▶ **EXERCISE BRIEF**
For the listing below, print exactly the lines from the line with "ML estimates for" to the line with "[ML-r²SCAN+rVV10 with HSE06", both included, and nothing beyond them.

▶ **DATA PROVIDED**
================
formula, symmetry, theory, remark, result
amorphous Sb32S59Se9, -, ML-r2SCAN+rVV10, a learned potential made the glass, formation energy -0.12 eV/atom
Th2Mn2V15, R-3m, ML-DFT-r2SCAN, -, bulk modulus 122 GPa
================
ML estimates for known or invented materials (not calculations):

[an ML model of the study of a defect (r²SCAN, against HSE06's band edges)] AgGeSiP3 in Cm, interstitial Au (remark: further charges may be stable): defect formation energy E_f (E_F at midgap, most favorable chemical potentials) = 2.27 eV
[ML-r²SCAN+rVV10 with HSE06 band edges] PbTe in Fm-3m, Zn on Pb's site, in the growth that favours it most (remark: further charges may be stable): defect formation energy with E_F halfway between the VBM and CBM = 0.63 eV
================
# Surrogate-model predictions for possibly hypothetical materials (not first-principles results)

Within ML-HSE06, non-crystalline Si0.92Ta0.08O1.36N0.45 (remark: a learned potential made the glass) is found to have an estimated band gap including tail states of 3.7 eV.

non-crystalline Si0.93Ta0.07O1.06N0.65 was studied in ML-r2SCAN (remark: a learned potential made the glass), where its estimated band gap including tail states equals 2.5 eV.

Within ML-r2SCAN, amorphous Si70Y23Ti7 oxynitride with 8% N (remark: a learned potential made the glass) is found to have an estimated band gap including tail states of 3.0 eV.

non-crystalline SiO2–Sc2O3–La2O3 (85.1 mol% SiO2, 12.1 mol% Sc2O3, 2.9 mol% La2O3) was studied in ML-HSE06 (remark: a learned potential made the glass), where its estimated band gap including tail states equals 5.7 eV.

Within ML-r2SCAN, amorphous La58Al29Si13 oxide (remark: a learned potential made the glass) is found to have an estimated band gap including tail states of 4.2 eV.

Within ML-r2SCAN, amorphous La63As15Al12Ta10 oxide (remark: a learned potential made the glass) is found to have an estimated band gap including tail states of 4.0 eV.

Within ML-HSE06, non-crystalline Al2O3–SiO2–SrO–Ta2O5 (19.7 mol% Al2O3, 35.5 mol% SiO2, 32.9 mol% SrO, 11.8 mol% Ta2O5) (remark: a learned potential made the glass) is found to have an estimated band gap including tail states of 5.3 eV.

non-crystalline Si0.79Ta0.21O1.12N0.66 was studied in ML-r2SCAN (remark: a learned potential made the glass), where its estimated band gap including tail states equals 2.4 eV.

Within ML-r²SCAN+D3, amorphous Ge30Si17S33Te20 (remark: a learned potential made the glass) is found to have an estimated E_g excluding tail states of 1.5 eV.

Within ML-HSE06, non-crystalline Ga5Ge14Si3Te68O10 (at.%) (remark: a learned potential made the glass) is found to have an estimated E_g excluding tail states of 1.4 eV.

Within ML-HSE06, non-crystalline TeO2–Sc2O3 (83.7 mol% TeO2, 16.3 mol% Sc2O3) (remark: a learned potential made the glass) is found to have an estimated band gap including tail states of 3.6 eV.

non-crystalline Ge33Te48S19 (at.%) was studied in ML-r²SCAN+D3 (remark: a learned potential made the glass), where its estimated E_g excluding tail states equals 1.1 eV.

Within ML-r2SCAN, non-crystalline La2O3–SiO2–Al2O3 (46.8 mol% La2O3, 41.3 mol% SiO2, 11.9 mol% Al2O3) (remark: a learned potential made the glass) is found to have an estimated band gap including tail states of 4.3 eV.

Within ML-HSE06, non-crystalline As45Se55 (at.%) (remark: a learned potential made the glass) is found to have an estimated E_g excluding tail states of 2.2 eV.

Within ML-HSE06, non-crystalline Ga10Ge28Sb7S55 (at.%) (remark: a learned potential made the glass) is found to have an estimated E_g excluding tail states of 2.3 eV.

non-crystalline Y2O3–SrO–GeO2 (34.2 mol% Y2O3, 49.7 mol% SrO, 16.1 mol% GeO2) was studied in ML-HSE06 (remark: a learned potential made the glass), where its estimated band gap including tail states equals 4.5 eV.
================
▶ **SOLUTION**
ML estimates for known or invented materials (not calculations):

[an ML model of the study of a defect (r²SCAN, against HSE06's band edges)] AgGeSiP3 in Cm, interstitial Au (remark: further charges may be stable): defect formation energy E_f (E_F at midgap, most favorable chemical potentials) = 2.27 eV
[ML-r²SCAN+rVV10 with HSE06 band edges] PbTe in Fm-3m, Zn on Pb's site, in the growth that favours it most (remark: further charges may be stable): defect formation energy with E_F halfway between the VBM and CBM = 0.63 eV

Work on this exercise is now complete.